## [PROBLEM REQUIREMENTS]
Among the entries below, only the lines starting at the one with "LaAuCu2 & P4/mmm" and ending at the one with "function 3.83 eV \\", both included, are to be printed exactly.

## [DATA IN THIS EXERCISE]
# # # # # # #

Crystal & Space group & Case & Theory & Remark & Result \\
\hline
scandium oxysulfide & P6$_{3}$/mmc & scandium-site yttrium & ML-HSE06 & further charges may be stable & ε(+1/0) − E$_{v}$ 0.01 eV \\
mercury bismuth oxide HgBiO$_{3}$ & C2 & (001) face & ML-r²SCAN & - & ionization potential (IP) 5.79 eV \\
VAu$_{2}$/CdTe(001) & - & - & ML-r2SCAN with HSE06 band edges & this method failed a lab check & n-type SBH 0.44 eV \\
NbGe$_{2}$/AlN(0001) & - & - & ML-r2SCAN with HSE06 band edges & this method failed a lab check & n-type SBH 2.59 eV \\
In$_{0.0625}$Ga$_{0.9375}$As$_{0.875}$Sb$_{0.125}$/In$_{0.875}$Ga$_{0.125}$As$_{0.6875}$P$_{0.3125}$ interface grown on InAs$_{0.75}$P$_{0.25}$(001) & - & - & ML-HSE06+SOC & this method failed a lab check & barrier height for holes going from In$_{0.0625}$Ga$_{0.9375}$As$_{0.875}$Sb$_{0.125}$ to In$_{0.875}$Ga$_{0.125}$As$_{0.6875}$P$_{0.3125}$ 0.41 eV \\
amorphous In–Al–Ge–Se (19 at.% In, 14 at.% Al, 8 at.% Ge and 59 at.% Se) & - & - & ML-r²SCAN & a learned potential made the glass & total dielectric constant (electronic + ionic) 14.2 \\
N$_{12}$OP$_{6}$Zn$_{4}$ & I$\bar{4}$3m & oxygen-site carbon & ML-r2SCAN with HSE06 band edges & further charges may be stable & ε(+1/0) − E$_{v}$ 0.76 eV \\
CaCu2Ga2 & I4/mmm & (110) surface & ML-r²SCAN & - & surface energy 1.07 J/m² \\
lithium iron vanadium oxide LiFeV$_{2}$O$_{7}$ & C2 & (210) face & ML-r2SCAN+U & - & surface energy 0.70 J/m² \\
Ge$_{0.96875}$Sn$_{0.03125}$/Si$_{0.78125}$Sn$_{0.21875}$ interface grown on Si$_{0.96}$Ge$_{0.04}$(001) & - & - & ML-HSE06+SOC & this method failed a lab check & barrier height for electrons going from Ge$_{0.96875}$Sn$_{0.03125}$ to Si$_{0.78125}$Sn$_{0.21875}$ -0.38 eV \\
CsGaHSb & C2 & - & ML-r²SCAN & - & r2SCAN-calculated ε$_{inf}$ 7.50 \\
RuGa$_{2}$ intermetallic & Fddd & gallium-site beryllium, optimal growth conditions for forming the defect & ML-r2SCAN with HSE06 band edges & further charges may be stable & defect formation energy at mid-gap -0.03 eV \\
Al$_{6}$Cu$_{3}$FeGa$_{6}$Pt$_{2}$ & I4/mmm & - & ML-r²SCAN & - & plasma frequency ω$_{p}$ 4.79 eV \\
amorphous Sr-Si-O-N (cation ratio Sr:Si = 63:37, N/(N+O) = 0.32) & - & - & an ML model of a learned potential & - & density 3.99 g/cm3 \\
Hf$_{2}$Au$_{2}$Al intermetallic & Cmmm & (Au_Hf + Hf_Au) defect complex, charge: 0 & ML-r²SCAN & - & total energy change on exchanging the positions of two nearby atoms 1.79 eV \\
zirconium & P6/mmm & dilute Co impurity & ML-r²SCAN & - & E$_{sol}$ relative to the pure solute element 0.89 eV \\
MgTa6O16 & I-4m2 & - & ML-HSE06 & - & predicted bandgap 4.30 eV \\
CsRbLi4Mg3Cd6As8 & P-1 & - & ML-HSE06 & - & predicted bandgap 1.11 eV \\
LaAuCu2 & P4/mmm & La and Au on each other's sites, charge: 0 & ML-r²SCAN & - & total energy change on exchanging the positions of two nearby atoms 1.95 eV \\
a-HfO$_{2}$ covered by crystalline Zn$_{3}$Hf, interfacial oxygen 2 nm⁻² & - & - & ML-r²SCAN & a learned potential made the glass; this method failed a lab check & metal gate effective work function 3.83 eV \\
zirconium tin selenide Zr$_{3}$Sn$_{2}$Se$_{8}$ & C2/m & zirconium-site niobium, optimal growth conditions for forming the defect & ML-r2SCAN+rVV10 with HSE06 band edges & further charges may be stable & defect formation energy at mid-gap 0.54 eV \\
bilayer Ta$_{3}$SI$_{7}$ & - & - & ML-r2SCAN+rVV10 & this method failed a lab check & ideal work of separation 0.262 J/m² \\
La$_{5}$N$_{6}$P & C2/m & - & ML-r²SCAN & - & predicted bandgap 0.29 eV \\
Hg$_{2}$La$_{10}$Sc$_{5}$Se$_{18}$Y & Immm & - & ML-r²SCAN & - & K$_{0}$ 65 GPa \\
orthorhombic OsAs$_{2}$(010)/rhombohedral BaGeF$_{6}$(01$\bar{1}$2) junction, lattice match 2 & - & - & ML-r2SCAN+rVV10 & this method failed a lab check & work of separation W$_{sep}$ 0.29 J/m² \\
Al$_{4}$AuCaGa$_{3}$Mg$_{4}$ & Cmc2$_{1}$ & (Au_Mg + Mg_Au) defect complex, charge: 0 & ML-r²SCAN & - & total energy change on exchanging the positions of two nearby atoms 0.77 eV \\
GaHNaP & P3m1 & - & ML-r²SCAN & - & hole effective mass 0.62 m_e \\
barium platinum sulfide BaPtS$_{2}$ & Cmcm & temperature: 300 & ML-r2SCAN+rVV10 & - & mean κ$_{lat}$ at room temperature with no phonon–isotope scattering (r2SCAN phonon BTE) 2.42 W/mK \\
Ag$_{3}$F$_{3}$O$_{3}$W & R3 & - & ML-HSE06 & - & predicted bandgap 3.32 eV \\
InN$_{2}$Nb$_{4}$Si & P$\bar{6}$m2 & - & ML-r²SCAN & - & G 89 GPa \\
yttrium magnesium nickel germanide Y$_{2}$MgNi$_{6}$Ge$_{6}$ & P6/mmm & - & ML-r²SCAN & - & K$_{0}$ 129 GPa \\
magnesium rhodium phosphide MgRh$_{6}$P$_{4}$ & P$\bar{6}$m2 & - & ML-r²SCAN & - & electrical resistivity at 300 K 82 μΩ cm \\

# # # # # # #

## [ANSWER TO THIS PROBLEM]
LaAuCu2 & P4/mmm & La and Au on each other's sites, charge: 0 & ML-r²SCAN & - & total energy change on exchanging the positions of two nearby atoms 1.95 eV \\
a-HfO$_{2}$ covered by crystalline Zn$_{3}$Hf, interfacial oxygen 2 nm⁻² & - & - & ML-r²SCAN & a learned potential made the glass; this method failed a lab check & metal gate effective work function 3.83 eV \\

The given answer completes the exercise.